# [WHAT THIS TASK INVOLVES]
Two lines in the data below mark the range: the one with "in HSE06 6 mₑ" and the one with "At the ML-DFT (r2SCAN) level, the (0001)". Return both, along with every line between them, exactly.
╭─ INFORMATION SUPPLIED
crystal, symmetry, case, theory, remark, result
Ba8Hf7TiO24, Pm-3m, -, ML-HSE06 hybrid DFT, -, electronic permittivity 4.3
"hexagonal YSi2(10-10)/MgPSe3(0001) Schottky contact, coincidence cell 2", -, -, ML-r²SCAN+rVV10 with HSE06 band edges, this method failed a lab check, electron barrier 0.8 eV
"Pb0.5Sr0.5SnO3/AgSbO3 heterojunction, coherently strained to (001)-oriented LaGaO3", -, -, an ML model of a dielectric-dependent hybrid+SOC, this method failed a lab check, electron barrier from the first layer into the second -2.4 eV
AgCuF4, C2/c, -, ML-HSE06 hybrid DFT, -, estimated band gap 1.7 eV
amorphous Ga69Y31 oxide, -, -, ML-r2SCAN meta-GGA, a learned potential made the glass, static dielectric constant 14
"Ge/Si0.71875Ge0.21875Sn0.0625 heterojunction, coherently strained to (001)-oriented In0.0625Al0.9375As", -, -, ML-HSE06+SOC, this method failed a lab check, hole barrier from the first layer into the second 0.4 eV
Bi2ScGaO6, P21/c, -, ML-r2SCAN meta-GGA, -, static dielectric constant 68
YScAu2, Fm-3m, -, ML-DFT-LDA, -, bulk modulus 118 GPa
Sr4Zn2O, I4/mmm, (001) facet, ML-r²SCAN+rVV10, -, work function 2.7 eV
In3AuSe5, P-1, "(001) facet, from the bulk band edges", ML-HSE06 hybrid DFT, -, ionization potential 6.0 eV
Fe3Mo on amorphous ZrO2 with 2 O/nm² between them, -, -, ML-r2SCAN meta-GGA, a learned potential made the glass, unrelaxed work of separation 2.8 J/m²
BaSrPd2Br12, C2/m, -, ML-r2SCAN meta-GGA, -, shear modulus 7 GPa
amorphous Si0.47B0.53, -, -, ML-r2SCAN meta-GGA, a learned potential made the glass, formation energy 0.2 eV/atom
Li5Lu13Ti2N6O14, I4mm, -, ML-r2SCAN meta-GGA, -, shear modulus 108 GPa
K(110)/Ta2O5(110), -, -, ML-r²SCAN+rVV10, this method failed a lab check, work of separation 1.0 J/m²
MgIn on top of O-terminated diamond(111), -, -, ML-r²SCAN with HSE06 band edges, this method failed a lab check, electron barrier 4.4 eV
YNb(PO4)2(SO4), Cc, -, ML-r2SCAN meta-GGA, -, mean electron effective mass 4 electron masses
CeS3, Cmcm, Sb replacing S, ML-DD-RSH-CAM, further charges may be stable, transition level above valence band (0/-1) 1.2 eV
BaGe2O2N2, Pbcn, N vacancy, ML-HSE06 hybrid DFT, further charges may be stable, transition level above valence band (+1/0) 2.8 eV
Zn0.125Cd0.875S0.5625Te0.4375/InAs on InAs(001), -, -, ML-HSE06+SOC, this method failed a lab check, hole barrier from the first layer into the second -0.5 eV
MnVO4·5H2O, P-1, -, ML-r²SCAN+rVV10, -, hole mass 16 m_e
Zr3Mn3Fe4Pd8, F-43m, -, ML-r2SCAN meta-GGA, -, bulk modulus 151 GPa
Na3VP4S12, P-1, carriers: holes, "ML-HSE06 with spin-orbit coupling where it matters, averaged at 300 K, over all directions", -, mean hole mass in HSE06 6 mₑ
"Y5Si3(10-10)/SrS(100) Schottky contact, coincidence cell 2", -, -, ML-r²SCAN+rVV10 with HSE06 band edges, this method failed a lab check, electron barrier 0.3 eV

Estimates, from a fitted model

Columns: ML-estimated enthalpy of formation [eV/atom]; ML-estimated highest phonon frequency [cm⁻¹]; ML-estimated volume per atom [Å³]; ML-estimated modulus of compression [GPa]; ML-estimated Debye temperature [kelvins]
TlO (Fd-3m, No. 227) | -0.77 414 17.3 70 170
Zr2O (R-3m, No. 166) | -2.0 423 15.8 162 440
Ba15NdBi3P27 | -1.0 433 28 43.2 240
SrNaPO4 | -3.0 1092 12.8 72 460
Sb2Rh3 | -0.49 261 16.9 161 270
HfTe | -0.80 178 23 107 280
SnZrO4 (I41/a) | -2.9 734 11.5 201 520
RhBr3 | -0.59 247 26 23.5 160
At the ML-DFT (r2SCAN) level, a cubic strontium yttrium oxide(111) slab (Fd-3m) shows a height of occupied surface states above the valence-band maximum (VBM) of 0.40 eV.
At the ML-DFT (r2SCAN) level, a monoclinic Li1 Na1 Nb2 O12 Si3(010) slab (C2/c) shows a height of occupied surface states above the valence-band maximum (VBM) of 0.28 eV.
According to ML-DFT (r2SCAN), a tetragonal barium fluoride chloride(001) slab (P4/nmm) has a height of occupied surface states above the valence-band maximum (VBM) of 0.21 eV.
At the ML-DFT (r2SCAN) level, an orthorhombic O5 Ra2 Sb1 Sc1(110) slab (Ima2) shows a height of occupied surface states above the valence-band maximum (VBM) of 0.23 eV.
At the ML-DFT (r2SCAN) level, a monoclinic lanthanum orthoantimonate(011) slab (P2_1/c) shows a height of occupied surface states above the valence-band maximum (VBM) of 0.31 eV.
At the ML-DFT (r2SCAN) level, the (0001) surface of SrTiF6 (R-3) shows a height of occupied surface states above the valence-band maximum (VBM) of 0.34 eV.
According to ML-r²SCAN+rVV10, a tetragonal Ba2 Ge2 Mn1 O1 S6(100) slab (P-42_1m) has a height of occupied surface states above the valence-band maximum (VBM) of 0.48 eV.
According to ML-r²SCAN+rVV10, an orthorhombic Al1 Lu3 S6(010) slab (Cmc2_1) has a height of occupied surface states above the valence-band maximum (VBM) of 1.2 eV.
According to ML-DFT (r2SCAN), a tetragonal calcium peroxide(100) slab (I4/mmm) has a height of occupied surface states above the valence-band maximum (VBM) of 0.23 eV.
According to ML-DFT (r2SCAN), an orthorhombic Ba2 F7 In1(010) slab (Pna2_1) has a height of occupied surface states above the valence-band maximum (VBM) of 0.44 eV.
According to ML-DFT (r2SCAN), a tetragonal Ni2 O4 Sn1(001) slab (P4_122) has a height of occupied surface states above the valence-band maximum (VBM) of 0.34 eV.
At the ML-r²SCAN+U level, a rhombohedral Fe1 O3 Sc1(10-11) slab (R-3c) shows a height of occupied surface states above the valence-band maximum (VBM) of 0.35 eV.
At the ML-DFT (r2SCAN) level, a monoclinic Ho1 Na1 O8 W2(22-1) slab (C2/c) shows a height of occupied surface states above the valence-band maximum (VBM) of 0.30 eV.
At the ML-r²SCAN+U level, a triclinic Cu7 Mo1 O28 Sr16(001) slab (P1) shows a height of occupied surface states above the valence-band maximum (VBM) of 0.21 eV.
According to ML-DFT (r2SCAN), a trigonal Ca10 Ge1 O24 P6(01-11) slab (P-3) has a height of occupied surface states above the valence-band maximum (VBM) of 0.30 eV.
At the ML-DFT (r2SCAN) level, the (110) surface of CaSnSiO5 (C2/c) shows a height of occupied surface states above the valence-band maximum (VBM) of 1.3 eV.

LiNiB8C3 in P3m1 was studied in ML-DFT (r2SCAN), where its estimated VBM–CBM gap equals 0.0 eV.

Within ML-DFT (r2SCAN), monoclinic SnFeAs in C2/m is found to have an estimated VBM–CBM gap of 0.0 eV.

crystalline W3Tc on amorphous Al2O3 was studied in ML-DFT (r2SCAN) (remark: a learned potential made the glass), where its work of adhesion Wad for rigid separation equals 2.3 J/m2.

BL SbPd₂Te₂ was studied in ML-r²SCAN+rVV10 (remark: this method failed a lab check), where its interfacial work of separation equals 0.58 J/m2.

Properties predicted by machine learning for possibly hypothetical materials

[ML-HSE06 + spin-orbit coupling] Sn/Ge0.1875Si0.8125 heterojunction, strained to Si0.875Ge0.125 (001) (remark: this method failed a lab check): barrier height for electrons going from Sn to Si0.8125Ge0.1875 = -0.16 eV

# Values estimated by a neural network for materials that may not exist (not calculations)

* MgP2O6 [P-1]: ML-r²SCAN+U and HSE06 ion-clamped dielectric constant 2.43
* Ti$_3$NbO$_7$N [#8]: ML-DFT (r2SCAN) ion-clamped dielectric constant 6.16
╰─
# [THE ANSWER]
Na3VP4S12, P-1, carriers: holes, "ML-HSE06 with spin-orbit coupling where it matters, averaged at 300 K, over all directions", -, mean hole mass in HSE06 6 mₑ
"Y5Si3(10-10)/SrS(100) Schottky contact, coincidence cell 2", -, -, ML-r²SCAN+rVV10 with HSE06 band edges, this method failed a lab check, electron barrier 0.3 eV

Estimates, from a fitted model

Columns: ML-estimated enthalpy of formation [eV/atom]; ML-estimated highest phonon frequency [cm⁻¹]; ML-estimated volume per atom [Å³]; ML-estimated modulus of compression [GPa]; ML-estimated Debye temperature [kelvins]
TlO (Fd-3m, No. 227) | -0.77 414 17.3 70 170
Zr2O (R-3m, No. 166) | -2.0 423 15.8 162 440
Ba15NdBi3P27 | -1.0 433 28 43.2 240
SrNaPO4 | -3.0 1092 12.8 72 460
Sb2Rh3 | -0.49 261 16.9 161 270
HfTe | -0.80 178 23 107 280
SnZrO4 (I41/a) | -2.9 734 11.5 201 520
RhBr3 | -0.59 247 26 23.5 160
At the ML-DFT (r2SCAN) level, a cubic strontium yttrium oxide(111) slab (Fd-3m) shows a height of occupied surface states above the valence-band maximum (VBM) of 0.40 eV.
At the ML-DFT (r2SCAN) level, a monoclinic Li1 Na1 Nb2 O12 Si3(010) slab (C2/c) shows a height of occupied surface states above the valence-band maximum (VBM) of 0.28 eV.
According to ML-DFT (r2SCAN), a tetragonal barium fluoride chloride(001) slab (P4/nmm) has a height of occupied surface states above the valence-band maximum (VBM) of 0.21 eV.
At the ML-DFT (r2SCAN) level, an orthorhombic O5 Ra2 Sb1 Sc1(110) slab (Ima2) shows a height of occupied surface states above the valence-band maximum (VBM) of 0.23 eV.
At the ML-DFT (r2SCAN) level, a monoclinic lanthanum orthoantimonate(011) slab (P2_1/c) shows a height of occupied surface states above the valence-band maximum (VBM) of 0.31 eV.
At the ML-DFT (r2SCAN) level, the (0001) surface of SrTiF6 (R-3) shows a height of occupied surface states above the valence-band maximum (VBM) of 0.34 eV.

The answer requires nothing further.